_BRIEF_. Take the entries that follow and return exactly the lines from the one holding "tetragonal Hf3Ir2Nb3Ru4 &" through the one holding "monoclinic Bi3O9RuTi2 &", both included. Nothing else is needed.

_GIVEN RECORDS_.
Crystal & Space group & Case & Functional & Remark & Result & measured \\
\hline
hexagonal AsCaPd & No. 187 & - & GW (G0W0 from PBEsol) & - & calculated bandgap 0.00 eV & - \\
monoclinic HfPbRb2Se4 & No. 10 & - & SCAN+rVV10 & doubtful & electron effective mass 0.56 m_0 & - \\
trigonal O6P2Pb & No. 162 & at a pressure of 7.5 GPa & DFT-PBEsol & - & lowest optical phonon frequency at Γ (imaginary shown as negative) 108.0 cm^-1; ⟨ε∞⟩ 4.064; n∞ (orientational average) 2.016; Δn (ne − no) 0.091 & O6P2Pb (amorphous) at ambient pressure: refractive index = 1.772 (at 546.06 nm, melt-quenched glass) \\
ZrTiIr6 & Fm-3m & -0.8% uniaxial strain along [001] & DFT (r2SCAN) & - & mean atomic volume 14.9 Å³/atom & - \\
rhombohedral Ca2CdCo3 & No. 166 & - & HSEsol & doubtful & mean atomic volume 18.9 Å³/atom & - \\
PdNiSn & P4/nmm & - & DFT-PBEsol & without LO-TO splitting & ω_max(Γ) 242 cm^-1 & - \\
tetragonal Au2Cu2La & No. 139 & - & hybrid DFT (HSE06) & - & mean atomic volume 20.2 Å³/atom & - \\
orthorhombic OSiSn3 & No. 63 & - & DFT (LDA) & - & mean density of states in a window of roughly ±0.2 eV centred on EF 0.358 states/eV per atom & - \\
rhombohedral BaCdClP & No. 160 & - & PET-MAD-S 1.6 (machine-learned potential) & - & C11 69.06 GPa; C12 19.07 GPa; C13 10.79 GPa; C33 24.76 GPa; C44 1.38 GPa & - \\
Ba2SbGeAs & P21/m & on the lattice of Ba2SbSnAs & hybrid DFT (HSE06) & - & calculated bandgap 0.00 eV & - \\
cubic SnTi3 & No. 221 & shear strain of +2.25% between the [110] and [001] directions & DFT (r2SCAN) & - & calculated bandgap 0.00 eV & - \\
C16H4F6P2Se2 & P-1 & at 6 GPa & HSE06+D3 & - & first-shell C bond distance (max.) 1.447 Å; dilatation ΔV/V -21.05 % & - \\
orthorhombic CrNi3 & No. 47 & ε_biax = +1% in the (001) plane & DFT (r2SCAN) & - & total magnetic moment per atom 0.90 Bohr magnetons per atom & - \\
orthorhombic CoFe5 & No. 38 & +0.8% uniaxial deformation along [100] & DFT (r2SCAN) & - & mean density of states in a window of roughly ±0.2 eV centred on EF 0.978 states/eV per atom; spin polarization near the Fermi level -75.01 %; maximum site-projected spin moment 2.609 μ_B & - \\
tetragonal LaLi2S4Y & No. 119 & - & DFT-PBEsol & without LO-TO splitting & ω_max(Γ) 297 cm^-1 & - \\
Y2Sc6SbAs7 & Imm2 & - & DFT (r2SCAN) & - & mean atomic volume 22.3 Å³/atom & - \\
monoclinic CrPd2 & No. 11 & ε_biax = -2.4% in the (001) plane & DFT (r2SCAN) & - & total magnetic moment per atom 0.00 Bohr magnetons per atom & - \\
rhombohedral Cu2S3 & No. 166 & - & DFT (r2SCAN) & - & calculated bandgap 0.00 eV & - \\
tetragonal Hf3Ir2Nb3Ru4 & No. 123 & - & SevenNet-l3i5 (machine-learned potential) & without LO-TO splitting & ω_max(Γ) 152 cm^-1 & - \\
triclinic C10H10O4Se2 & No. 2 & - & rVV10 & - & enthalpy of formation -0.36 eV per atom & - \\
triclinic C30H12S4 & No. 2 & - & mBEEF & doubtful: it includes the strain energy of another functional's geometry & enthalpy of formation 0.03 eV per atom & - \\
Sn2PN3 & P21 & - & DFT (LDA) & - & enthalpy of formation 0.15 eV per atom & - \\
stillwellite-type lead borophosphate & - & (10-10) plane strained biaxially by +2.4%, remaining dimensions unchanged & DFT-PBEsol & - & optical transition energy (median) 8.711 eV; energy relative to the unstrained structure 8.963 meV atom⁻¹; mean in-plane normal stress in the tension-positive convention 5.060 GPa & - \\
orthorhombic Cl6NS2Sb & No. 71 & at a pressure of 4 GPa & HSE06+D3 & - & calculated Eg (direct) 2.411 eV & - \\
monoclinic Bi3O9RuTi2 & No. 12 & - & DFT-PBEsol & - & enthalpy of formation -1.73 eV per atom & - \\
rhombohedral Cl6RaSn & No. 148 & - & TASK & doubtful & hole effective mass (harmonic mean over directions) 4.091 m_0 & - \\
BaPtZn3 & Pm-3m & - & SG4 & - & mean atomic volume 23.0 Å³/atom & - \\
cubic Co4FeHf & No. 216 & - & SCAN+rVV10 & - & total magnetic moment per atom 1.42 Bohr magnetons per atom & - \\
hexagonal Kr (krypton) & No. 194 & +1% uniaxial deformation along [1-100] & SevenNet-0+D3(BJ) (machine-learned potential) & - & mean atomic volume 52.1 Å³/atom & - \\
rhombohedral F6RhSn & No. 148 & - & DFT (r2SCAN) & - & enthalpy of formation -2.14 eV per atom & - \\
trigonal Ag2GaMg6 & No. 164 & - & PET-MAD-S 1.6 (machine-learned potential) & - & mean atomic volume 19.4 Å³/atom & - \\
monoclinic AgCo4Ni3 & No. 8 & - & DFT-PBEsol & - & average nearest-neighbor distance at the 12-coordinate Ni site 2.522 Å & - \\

_EXERCISE RESULT_.
tetragonal Hf3Ir2Nb3Ru4 & No. 123 & - & SevenNet-l3i5 (machine-learned potential) & without LO-TO splitting & ω_max(Γ) 152 cm^-1 & - \\
triclinic C10H10O4Se2 & No. 2 & - & rVV10 & - & enthalpy of formation -0.36 eV per atom & - \\
triclinic C30H12S4 & No. 2 & - & mBEEF & doubtful: it includes the strain energy of another functional's geometry & enthalpy of formation 0.03 eV per atom & - \\
Sn2PN3 & P21 & - & DFT (LDA) & - & enthalpy of formation 0.15 eV per atom & - \\
stillwellite-type lead borophosphate & - & (10-10) plane strained biaxially by +2.4%, remaining dimensions unchanged & DFT-PBEsol & - & optical transition energy (median) 8.711 eV; energy relative to the unstrained structure 8.963 meV atom⁻¹; mean in-plane normal stress in the tension-positive convention 5.060 GPa & - \\
orthorhombic Cl6NS2Sb & No. 71 & at a pressure of 4 GPa & HSE06+D3 & - & calculated Eg (direct) 2.411 eV & - \\
monoclinic Bi3O9RuTi2 & No. 12 & - & DFT-PBEsol & - & enthalpy of formation -1.73 eV per atom & - \\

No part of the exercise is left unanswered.